## EXERCISE
Return every line of the data below word for word, including the punctuation.

## EXTRACTED INFORMATION
Machine-learning estimates, not calculations

According to surrogate r2SCAN+rVV10, neodymium monosulfide (100) deposited on Ru2Si(001) has a work of interfacial separation of 2.41 J m-2.
At the surrogate r2SCAN+rVV10 level, tantalum(110) deposited on zinc aluminate (110) (remark: this method failed a lab check: work of separation) shows a work of interfacial separation of 2.3 J m-2.
According to surrogate r2SCAN+rVV10, platinum(110) deposited on copper germanium selenide (010) (remark: this method failed a lab check: work of separation) has a work of interfacial separation of 2.63 J m-2.
According to surrogate r2SCAN+rVV10, PrHg(100) deposited on Ba2Nb5O9(001) has a work of interfacial separation of 1.94 J m-2.
According to surrogate r2SCAN+rVV10, NdMg2(111) deposited on PdCu3(111) has a work of interfacial separation of 2.69 J m-2.
At the surrogate r2SCAN+rVV10 level, copper disulfide (110) deposited on cubic lead titanate (110) (remark: this method failed a lab check: work of separation) shows a work of interfacial separation of 0.99 J m-2.
According to surrogate r2SCAN+rVV10, lanthanum bismuthide (100) deposited on silver(111) has a work of interfacial separation of 1.27 J m-2.
At the surrogate r2SCAN+rVV10 level, ScNi2(111) deposited on CoPt(001) shows a work of interfacial separation of 4.45 J m-2.
At the surrogate r2SCAN+rVV10 level, TbMg(100) deposited on bismuth oxyfluoride (001) (remark: this method failed a lab check: work of separation) shows a work of interfacial separation of 2.78 J m-2.
At the surrogate r2SCAN+rVV10 level, bismuth(0001) deposited on potassium bismuth sulfide (10-14) (remark: this method failed a lab check: work of separation) shows a work of interfacial separation of 0.33 J m-2.
According to surrogate r2SCAN+rVV10, Fdd2 PtF4(010) on F-43m AgI(100) has a work of interfacial separation of 1.09 J m-2.
At the surrogate r2SCAN+rVV10 level, nickel disilicide (110) deposited on trigonal silicon nitride (10-10) (remark: this method failed a lab check: work of separation) shows a work of interfacial separation of 2.36 J m-2.
According to surrogate r2SCAN+rVV10, SrNbO3(101) deposited on holmium nitride (100) (remark: this method failed a lab check: work of separation) has a work of interfacial separation of 2.9 J m-2.
According to surrogate r2SCAN+rVV10, dicobalt silicide (001) deposited on nickel monosilicide (001) has a work of interfacial separation of 4.05 J m-2.
According to surrogate r2SCAN+rVV10, HoMg(100) deposited on thallium indium disulfide (10-10) (remark: this method failed a lab check: work of separation) has a work of interfacial separation of 2.85 J m-2.
At the surrogate r2SCAN+rVV10 level, cubic carbon(111) deposited on potassium chloride (110) shows a work of interfacial separation of 0.19 J m-2.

## ANSWER SPACE
Machine-learning estimates, not calculations

According to surrogate r2SCAN+rVV10, neodymium monosulfide (100) deposited on Ru2Si(001) has a work of interfacial separation of 2.41 J m-2.
At the surrogate r2SCAN+rVV10 level, tantalum(110) deposited on zinc aluminate (110) (remark: this method failed a lab check: work of separation) shows a work of interfacial separation of 2.3 J m-2.
According to surrogate r2SCAN+rVV10, platinum(110) deposited on copper germanium selenide (010) (remark: this method failed a lab check: work of separation) has a work of interfacial separation of 2.63 J m-2.
According to surrogate r2SCAN+rVV10, PrHg(100) deposited on Ba2Nb5O9(001) has a work of interfacial separation of 1.94 J m-2.
According to surrogate r2SCAN+rVV10, NdMg2(111) deposited on PdCu3(111) has a work of interfacial separation of 2.69 J m-2.
At the surrogate r2SCAN+rVV10 level, copper disulfide (110) deposited on cubic lead titanate (110) (remark: this method failed a lab check: work of separation) shows a work of interfacial separation of 0.99 J m-2.
According to surrogate r2SCAN+rVV10, lanthanum bismuthide (100) deposited on silver(111) has a work of interfacial separation of 1.27 J m-2.
At the surrogate r2SCAN+rVV10 level, ScNi2(111) deposited on CoPt(001) shows a work of interfacial separation of 4.45 J m-2.
At the surrogate r2SCAN+rVV10 level, TbMg(100) deposited on bismuth oxyfluoride (001) (remark: this method failed a lab check: work of separation) shows a work of interfacial separation of 2.78 J m-2.
At the surrogate r2SCAN+rVV10 level, bismuth(0001) deposited on potassium bismuth sulfide (10-14) (remark: this method failed a lab check: work of separation) shows a work of interfacial separation of 0.33 J m-2.
According to surrogate r2SCAN+rVV10, Fdd2 PtF4(010) on F-43m AgI(100) has a work of interfacial separation of 1.09 J m-2.
At the surrogate r2SCAN+rVV10 level, nickel disilicide (110) deposited on trigonal silicon nitride (10-10) (remark: this method failed a lab check: work of separation) shows a work of interfacial separation of 2.36 J m-2.
According to surrogate r2SCAN+rVV10, SrNbO3(101) deposited on holmium nitride (100) (remark: this method failed a lab check: work of separation) has a work of interfacial separation of 2.9 J m-2.
According to surrogate r2SCAN+rVV10, dicobalt silicide (001) deposited on nickel monosilicide (001) has a work of interfacial separation of 4.05 J m-2.
According to surrogate r2SCAN+rVV10, HoMg(100) deposited on thallium indium disulfide (10-10) (remark: this method failed a lab check: work of separation) has a work of interfacial separation of 2.85 J m-2.
At the surrogate r2SCAN+rVV10 level, cubic carbon(111) deposited on potassium chloride (110) shows a work of interfacial separation of 0.19 J m-2.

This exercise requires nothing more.